**Your task**: Repeat each line of the material below exactly.
Start of Raw data
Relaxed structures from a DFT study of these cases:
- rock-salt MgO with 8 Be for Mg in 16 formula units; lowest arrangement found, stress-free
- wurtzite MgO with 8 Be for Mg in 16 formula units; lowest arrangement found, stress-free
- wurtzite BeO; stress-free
End of Raw data
**Result of this exercise**:
Relaxed structures from a DFT study of these cases:
- rock-salt MgO with 8 Be for Mg in 16 formula units; lowest arrangement found, stress-free
- wurtzite MgO with 8 Be for Mg in 16 formula units; lowest arrangement found, stress-free
- wurtzite BeO; stress-free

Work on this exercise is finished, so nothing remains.